**WORK ITEM:**
Which lines of the records hold the string "site"? Report only how many of them there are.

Saved entries:

Relaxed structures from a DFT study of Cd on Ir's site at the coherent twin boundary on (111) in Ir (Fm-3m)

They can include metastable forms and reference structures, such as a clean host or a free molecule. Learned potentials proposed many of the starting structures, and made any amorphous part.

A guest at one site (CdIr191), relaxed in r2SCAN:
192
Lattice="8.1569 -4.7094 0 0 9.4187 0 0 0 35.5277" pbc="T T T"
Ir 4.078 -2.355 -0.003
Ir 6.777 -2.319 -0.003
Cd 0 0 -0.003
Ir 2.761 0 -0.003
Ir 5.438 0 -0.003
Ir 6.777 2.319 -0.003
Ir 1.38 2.391 -0.003
Ir 4.078 2.355 -0.003
Ir 0 4.709 -0.003
Ir 2.719 4.709 -0.003
Ir 5.396 4.709 -0.003
Ir 1.38 7.028 -0.003
Ir 5.449 -3.146 2.211
Ir 4.08 -0.787 2.222
Ir 6.798 -0.783 2.222
Ir 2.708 1.563 2.211
Ir 5.436 1.57 2.222
Ir 1.358 3.927 2.222
Ir 4.077 3.922 2.222
Ir 0 6.292 2.211
Ir 2.721 6.279 2.222
Ir 1.385 -0.799 2.264
Ir 0 1.599 2.264
Ir 6.772 3.91 2.264
Ir 6.797 -3.924 4.45
Ir 5.442 -1.57 4.446
Ir 1.36 0.785 4.45
Ir 4.076 0.781 4.446
Ir 6.795 0.789 4.446
Ir 2.715 3.139 4.446
Ir 1.361 5.498 4.446
Ir 4.081 5.491 4.446
Ir 0 7.848 4.45
Ir 2.725 -1.573 4.46
Ir 0 3.147 4.46
Ir 5.432 3.136 4.46
Ir 4.076 -2.353 6.65
Ir 4.081 2.356 6.65
Ir 0 4.707 6.65
Ir 6.796 -2.355 6.661
Ir 0 0 6.654
Ir 2.719 0.001 6.661
Ir 5.438 0 6.656
Ir 1.361 2.354 6.661
Ir 6.798 2.354 6.661
Ir 2.719 4.709 6.656
Ir 5.438 4.71 6.661
Ir 1.359 7.063 6.661
Ir 5.44 -3.141 8.884
Ir 1.36 -0.785 8.884
Ir 4.079 -0.785 8.885
Ir 6.797 -0.784 8.885
Ir 0 1.57 8.884
Ir 2.717 1.569 8.884
Ir 5.437 1.569 8.885
Ir 1.359 3.925 8.885
Ir 4.078 3.924 8.885
Ir 6.797 3.924 8.884
Ir 0 6.281 8.884
Ir 2.72 6.279 8.885
Ir 4.079 -2.355 11.111
Ir 6.798 -2.354 11.113
Ir 0 0 11.113
Ir 2.719 -0.001 11.113
Ir 5.438 0 11.111
Ir 1.359 2.355 11.113
Ir 4.078 2.354 11.111
Ir 6.796 2.355 11.113
Ir 0 4.71 11.111
Ir 2.719 4.709 11.111
Ir 5.438 4.708 11.113
Ir 1.36 7.064 11.113
Ir 6.797 -3.925 13.32
Ir 2.719 -1.57 13.32
Ir 5.437 -1.57 13.32
Ir 1.359 0.785 13.32
Ir 4.079 0.785 13.32
Ir 6.798 0.784 13.32
Ir 0 3.14 13.32
Ir 2.719 3.14 13.32
Ir 5.437 3.139 13.32
Ir 1.359 5.494 13.32
Ir 4.078 5.495 13.32
Ir 0 7.849 13.32
Ir 5.438 -3.14 15.542
Ir 1.36 -0.785 15.542
Ir 4.078 -0.785 15.542
Ir 6.798 -0.785 15.542
Ir 0 1.57 15.542
Ir 2.719 1.57 15.542
Ir 5.438 1.57 15.542
Ir 1.359 3.924 15.542
Ir 4.079 3.924 15.542
Ir 6.797 3.924 15.542
Ir 0 6.28 15.542
Ir 2.719 6.279 15.542
Ir 4.078 -2.355 17.76
Ir 6.797 -2.355 17.76
Ir 0 0 17.76
Ir 2.719 0 17.76
Ir 5.438 0 17.76
Ir 1.36 2.355 17.76
Ir 4.078 2.355 17.76
Ir 6.797 2.355 17.76
Ir 0 4.709 17.76
Ir 2.719 4.709 17.76
Ir 5.438 4.709 17.76
Ir 1.36 7.064 17.76
Ir 6.797 -3.924 19.979
Ir 2.719 -1.57 19.979
Ir 5.438 -1.57 19.979
Ir 1.36 0.785 19.979
Ir 4.078 0.785 19.979
Ir 6.798 0.785 19.979
Ir 0 3.139 19.979
Ir 2.719 3.139 19.979
Ir 5.438 3.14 19.979
Ir 1.359 5.494 19.979
Ir 4.079 5.495 19.979
Ir 0 7.849 19.979
Ir 5.437 -3.139 22.201
Ir 1.359 -0.785 22.201
Ir 4.079 -0.785 22.201
Ir 6.798 -0.784 22.201
Ir 0 1.57 22.201
Ir 2.719 1.57 22.201
Ir 5.437 1.57 22.201
Ir 1.359 3.925 22.201
Ir 4.078 3.924 22.201
Ir 6.797 3.925 22.201
Ir 0 6.279 22.201
Ir 2.719 6.279 22.201
Ir 4.078 -2.354 24.41
Ir 6.796 -2.355 24.407
Ir 0 0 24.408
Ir 2.719 0.001 24.407
Ir 5.438 0 24.409
Ir 1.36 2.354 24.407
Ir 4.079 2.355 24.41
Ir 6.798 2.354 24.407
Ir 0 4.709 24.41
Ir 2.719 4.709 24.409
Ir 5.438 4.71 24.407
Ir 1.359 7.063 24.407
Ir 6.797 -3.924 26.637
Ir 2.717 -1.569 26.636
Ir 5.437 -1.569 26.635
Ir 1.36 0.785 26.637
Ir 4.079 0.785 26.635
Ir 6.797 0.784 26.635
Ir 0 3.138 26.636
Ir 2.72 3.14 26.635
Ir 5.44 3.141 26.636
Ir 1.359 5.493 26.635
Ir 4.078 5.495 26.635
Ir 0 7.849 26.637
Ir 4.081 -2.356 28.871
Ir 6.798 -2.354 28.86
Ir 0 0 28.866
Ir 2.719 -0.001 28.86
Ir 5.438 0 28.864
Ir 1.359 2.355 28.86
Ir 4.076 2.353 28.871
Ir 6.796 2.355 28.86
Ir 0 4.712 28.871
Ir 2.719 4.709 28.864
Ir 5.438 4.708 28.86
Ir 1.361 7.064 28.86
Ir 5.432 -3.136 31.061
Ir 1.36 -0.785 31.071
Ir 4.076 -0.781 31.075
Ir 6.795 -0.789 31.075
Ir 0 1.571 31.071
Ir 2.725 1.573 31.061
Ir 5.442 1.57 31.075
Ir 1.361 3.921 31.075
Ir 4.081 3.928 31.075
Ir 6.797 3.924 31.071
Ir 0 6.272 31.061
Ir 2.715 6.279 31.075
Ir 6.772 -3.91 33.256
Ir 2.708 -1.563 33.309
Ir 5.436 -1.57 33.299
Ir 1.385 0.799 33.256
Ir 4.08 0.787 33.299
Ir 6.798 0.783 33.299
Ir 0 3.127 33.309
Ir 2.721 3.14 33.299
Ir 5.449 3.146 33.309
Ir 1.358 5.492 33.299
Ir 4.077 5.496 33.299
Ir 0 7.82 33.256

**WORKED SOLUTION:**
2